Problem
Only one stretch of the data below should be repeated: the lines from the line containing "N 9.279 1.786 6.839" through the line containing "N 6.19 7.153 6.867", inclusive, exactly as they are.

(Stored data entries)
━━━━━━━━━━━━━━━━

Al -1.555 4.464 4.958
Al 10.823 4.466 4.951
Al -3.108 7.149 4.959
Al 9.286 7.15 4.954
Al -0.051 7.167 5.012
Al 3.056 7.165 4.987
Al 6.192 7.171 4.967
Al -4.643 9.827 4.953
Al -1.567 9.834 4.962
Al 4.666 9.831 5.001
Al 7.748 9.837 4.957
Al 1.501 9.855 5.012
Al -6.187 12.502 4.954
Al -3.099 12.502 4.953
Al -0.012 12.512 4.959
Al 3.09 12.509 4.958
Al 6.192 12.505 4.956
N -0.002 1.788 6.842
N 3.089 1.782 6.845
N 6.185 1.783 6.842
N 9.279 1.786 6.839
N 12.372 1.786 6.841
N -1.55 4.467 6.843
N 7.73 4.467 6.836
N 10.826 4.466 6.839
N -3.097 7.146 6.845
N 9.281 7.147 6.842
N -4.642 9.825 6.842
N -1.553 9.826 6.849
N 7.734 9.828 6.845
N -6.19 12.503 6.842
N -3.096 12.502 6.842
N -0.004 12.504 6.845
N 3.09 12.503 6.843
N 6.184 12.503 6.842
N 1.542 4.472 6.874
N 4.634 4.458 6.867
N -0.013 7.148 6.882
N 3.059 7.164 6.884
N 6.19 7.153 6.867
N 1.536 9.832 6.882
N 4.632 9.823 6.874
Al 1.543 0.89 7.43
Al 4.638 0.891 7.427
Al 7.732 0.897 7.427
Al 10.825 0.898 7.428
Al 13.918 0.894 7.428
Al -0.012 3.567 7.437
Al 3.093 3.561 7.44
Al 6.19 3.569 7.425
Al 9.278 3.573 7.421
Al 12.368 3.571 7.428
Al -1.566 6.246 7.444
Al 7.738 6.25 7.425
Al 10.823 6.25 7.427
Al 4.629 6.257 7.416
Al -3.102 8.932 7.432
Al 6.196 8.935 7.44
Al 9.281 8.932 7.427
Al -4.643 11.61 7.427
Al -1.553 11.615 7.432
Al 1.541 11.628 7.444
Al 4.638 11.622 7.437
Al 7.734 11.613 7.429
Al 1.536 6.256 7.47
Al -0.018 8.94 7.454
Al 3.083 8.937 7.47
N 1.543 0.892 9.319
N 4.639 0.891 9.317
N 7.735 0.893 9.316
N 10.827 0.894 9.318
N 13.918 0.894 9.317
N -0.009 3.569 9.322
N 3.089 3.564 9.325
N 6.193 3.568 9.314
N 9.282 3.571 9.312
N 12.373 3.571 9.318
N -1.556 6.247 9.328
N 7.74 6.248 9.314
N 10.827 6.249 9.316
N 4.629 6.257 9.348
N -3.096 8.93 9.321
N -0.009 8.935 9.335
N 6.191 8.938 9.325
N 9.281 8.931 9.317
N -4.642 11.61 9.317
N -1.548 11.611 9.321
N 1.545 11.619 9.328
N 4.638 11.618 9.322
N 7.732 11.612 9.319
N 1.546 6.255 9.376
N 3.09 8.928 9.376
Relaxed structures from a DFT study of an adlayer of Cp on Si-terminated Mo3Si(110)

They can include metastable forms and reference structures, such as a clean host or a free molecule. Learned potentials proposed many of the starting structures, and made any amorphous part.

A slab (C35H35Mo72Si36), relaxed in rev-vdW-DF2 with the first 48 atoms held:
178
Lattice="14.6733 0 0 -4.8911 13.8341 0 0 0 25" pbc="T T F"
Si 7.337 0 6
Si 3.261 1.153 6
Si -0.815 2.306 6
Si 9.782 3.459 6
Si 5.706 4.611 6
Si 1.63 5.764 6
Si -2.446 6.917 6
Si 8.152 8.07 6
Si 4.076 9.223 6
Si 0 10.376 6
Si -4.076 11.528 6
Si 6.522 12.681 6
Mo 0.815 0.288 6.865
Mo 9.782 0.865 6.865
Mo 7.337 2.594 6.865
Mo 1.63 3.17 6.865
Mo -0.815 4.9 6.865
Mo 8.152 5.476 6.865
Mo 5.706 7.205 6.865
Mo 0 7.782 6.865
Mo -2.446 9.511 6.865
Mo 6.521 10.087 6.865
Mo 4.076 11.817 6.865
Mo -1.63 12.393 6.865
Mo 5.299 0.576 7.729
Mo 12.635 0.576 7.729
Mo 4.484 2.882 7.729
Mo 11.82 2.882 7.729
Mo 3.668 5.188 7.729
Mo 11.005 5.188 7.729
Mo 2.853 7.493 7.729
Mo 10.19 7.493 7.729
Mo 2.038 9.799 7.729
Mo 9.375 9.799 7.729
Mo 1.223 12.105 7.729
Mo 8.559 12.105 7.729
Mo 8.152 0.288 8.594
Mo 2.446 0.865 8.594
Mo 0 2.594 8.594
Mo 8.967 3.17 8.594
Mo 6.522 4.9 8.594
Mo 0.815 5.476 8.594
Mo -1.63 7.205 8.594
Mo 7.337 7.782 8.594
Mo 4.891 9.511 8.594
Mo -0.815 10.087 8.594
Mo -3.261 11.817 8.594
Mo 5.706 12.393 8.594
Si -0.003 0.02 9.435
Si 10.614 1.148 9.398
Si 6.523 2.305 9.42
Si -1.613 4.599 9.427
Si 8.973 5.761 9.439
Si 4.893 6.939 9.44
Si 0.831 8.067 9.397
Si 11.41 9.225 9.426
Si 3.277 11.514 9.429
Si -0.812 12.67 9.436
Si 2.438 3.481 9.463
Si 7.312 10.392 9.45
Mo 4.14 1.449 10.3
Mo 10.711 3.752 10.305
Mo 4.821 4.328 10.344
Mo 11.336 6.568 10.331
Mo 9.033 8.373 10.312
Mo 0.927 10.663 10.317
Mo 9.681 11.247 10.309
Mo 1.555 13.477 10.325
Mo 12.94 2.002 10.397
Mo 2.529 6.132 10.353
Mo 3.151 8.918 10.402
Mo 7.418 13.045 10.364
Mo 8.59 1.758 11.062
Mo 7.747 4.067 11.088
Mo -0.415 6.346 11.117
Mo -1.191 8.67 11.065
Mo -2.037 10.98 11.108
Mo 4.473 13.265 11.124
Mo 1.228 1.715 11.161
Mo 0.383 4.017 11.165
Mo 6.939 6.345 11.19
Mo 6.116 8.628 11.161
Mo 5.273 10.936 11.165
Mo -2.844 13.274 11.177
Mo 5.762 2.068 11.955
Mo 3.22 3.675 12.041
Mo 10.668 8.981 11.984
Mo 9.756 6.002 12.147
Mo 8.066 10.59 12.06
Mo -0.027 12.915 12.139
Mo 11.202 1.394 12.209
Mo 12.303 4.489 12.207
Mo 4.311 6.597 12.191
Mo 1.429 8.297 12.22
Mo 2.529 11.408 12.204
Mo 9.195 13.554 12.194
Si 9.776 3.456 12.611
Si 1.644 5.683 12.639
Si -0.011 10.358 12.633
Si 7.417 0.191 12.68
Si 13.794 2.369 12.741
Si -2.348 7.095 12.684
Si 4.023 9.271 12.735
Si 10.566 11.447 12.671
Si 6.523 12.61 12.658
Si 8.263 8.062 12.837
Si 3.396 1.153 12.853
Si 5.807 4.549 12.881
C 11.317 5.714 14.144
C 1.534 12.618 14.13
C 11.791 1.208 14.318
H 10.201 5.693 14.278
Al -1.402 -0.806 19.981
Al 4.337 -0.819 20.037
Sc 2.919 1.689 20.049
Al 5.799 1.681 20.029
Al -1.444 4.166 20.032
Al 1.456 4.17 20.037
Al 4.353 4.186 20.029
Sc 5.756 -3.315 20.05
Al 1.458 -0.839 20.054
Al -0.001 1.687 20.054
Sc 0.004 6.647 20.05
Al 4.341 -4.167 22.401
Al 0.008 -1.665 22.39
Sc 2.902 -1.663 22.407
Al 5.786 -1.659 22.402
Al -1.441 0.844 22.39
Al 1.459 0.846 22.4
Al 4.346 0.844 22.401
Sc 0.008 3.349 22.407
Al 2.901 3.346 22.401
Sc 5.791 3.347 22.395
Al -1.441 5.848 22.4
Al 1.454 5.845 22.402

A guest at one site (Al90CuSc29), relaxed in r2SCAN:
120
Lattice="8.6692 -5.0052 0 0 10.0104 0 -2.8897 -1.6684 23.5511" pbc="T T T"
Sc 5.783 -3.336 1.206
Al 1.449 -0.83 1.21
Al 4.336 -0.833 1.204
Al 7.229 -0.833 1.205
Al 0.002 1.673 1.208
Sc 2.893 1.672 1.207
Al 5.783 1.666 1.191
Al 1.447 4.173 1.207
Al 4.335 4.178 1.187
Al 7.23 4.178 1.186
Sc 0.004 6.677 1.209
Al 2.895 6.679 1.206
Sc 5.783 3.342 3.538
Al 7.231 -4.168 3.569
Sc 2.894 -1.665 3.566
Al 5.783 -1.662 3.572
Al 1.449 0.839 3.573
Al 4.34 0.836 3.569
Al 7.227 0.837 3.57
Sc 0.003 3.342 3.566
Al 2.892 3.344 3.569
Al 1.451 5.842 3.573
Al 4.337 5.844 3.569
Al 0.004 8.35 3.569
Al 4.336 -2.496 5.933
Al 7.23 -2.497 5.932
Sc 0.003 0.006 5.947
Al 2.893 0.003 5.932
Sc 5.782 0.005 5.946
Al 1.446 2.509 5.932
Al 4.339 2.509 5.924
Al 7.226 2.509 5.928
Al 0.004 5.009 5.934
Sc 2.893 5.01 5.946
Al 5.783 5.008 5.928
Al 1.449 7.515 5.933
Sc 5.784 -3.33 8.297
Al 1.457 -0.831 8.286
Al 4.331 -0.832 8.288
Al 7.236 -0.831 8.287
Al 0.005 1.685 8.287
Sc 2.896 1.676 8.294
Al 5.785 1.684 8.286
Al 1.441 4.174 8.289
Al 4.347 4.175 8.286
Al 7.221 4.174 8.289
Sc 0.004 6.682 8.298
Al 2.895 6.69 8.286
Al 7.302 -4.206 10.636
Sc 2.894 -1.663 10.65
Al 5.78 -1.577 10.637
Al 1.385 0.805 10.642
Al 4.401 0.804 10.64
Al 7.154 0.801 10.637
Al 2.892 3.418 10.64
Al 1.52 5.803 10.637
Al 4.266 5.803 10.636
Al 0.004 8.434 10.636
Sc 0.002 3.346 10.652
Sc 5.785 3.345 10.651
Al 2.892 -3.409 12.982
Sc 5.781 -3.331 12.964
Al -1.373 -0.787 12.98
Al 1.379 -0.786 12.987
Al 4.404 -0.787 12.986
Al 0.004 1.594 12.986
Al 5.78 1.594 12.986
Sc 2.891 1.675 12.999
Al -1.514 4.219 12.982
Al 1.516 4.218 12.984
Al 4.266 4.219 12.985
Sc 0 6.681 12.964
Al 4.344 -4.16 15.326
Al 0 -1.672 15.33
Sc 2.889 -1.663 15.329
Al 5.779 -1.672 15.331
Al -1.452 0.846 15.33
Sc -0.002 3.345 15.322
Sc 5.781 3.345 15.322
Al 1.436 5.85 15.328
Al -1.436 5.853 15.328
Al 1.451 0.845 15.352
Al 4.331 0.844 15.354
Al 2.89 3.34 15.35
Al 5.765 -4.999 17.686
Al 1.438 -2.485 17.688
Al 4.344 -2.483 17.687
Sc -0.032 -0.013 17.661
Sc 5.815 -0.012 17.662
Al -1.431 2.494 17.687
Al 1.487 2.491 17.749
Al 0.018 5.011 17.686
Sc 2.892 5.048 17.66
Al -1.456 7.499 17.685
Al 2.891 0.051 17.751
Al 4.294 2.492 17.75
Al 2.893 -3.339 20.036
Sc 5.788 -3.333 20.043
Al -1.444 -0.829 20.04
Al 1.447 -0.819 20.033
Al 4.34 -0.819 20.035
Al 0.086 1.673 20.037
Al 5.7 1.671 20.039
Al 1.493 4.112 20.035
Al 4.292 4.115 20.035
Al -1.441 4.178 20.04
Sc -0.002 6.676 20.043
Cu 2.897 1.287 20.254
Al 2.896 3.296 22.321
Al 4.341 -4.182 22.392
Al 0.015 -1.666 22.395
Sc 2.894 -1.695 22.398
Al 5.772 -1.664 22.394
Al -1.43 0.848 22.39
Al 1.456 0.851 22.369
Al 4.333 0.853 22.371
Sc -0.025 3.36 22.402
Sc 5.814 3.361 22.404
Al 1.448 5.826 22.39
Al -1.451 5.853 22.391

━━━━━━━━━━━━━━━━

Reply
N 9.279 1.786 6.839
N 12.372 1.786 6.841
N -1.55 4.467 6.843
N 7.73 4.467 6.836
N 10.826 4.466 6.839
N -3.097 7.146 6.845
N 9.281 7.147 6.842
N -4.642 9.825 6.842
N -1.553 9.826 6.849
N 7.734 9.828 6.845
N -6.19 12.503 6.842
N -3.096 12.502 6.842
N -0.004 12.504 6.845
N 3.09 12.503 6.843
N 6.184 12.503 6.842
N 1.542 4.472 6.874
N 4.634 4.458 6.867
N -0.013 7.148 6.882
N 3.059 7.164 6.884
N 6.19 7.153 6.867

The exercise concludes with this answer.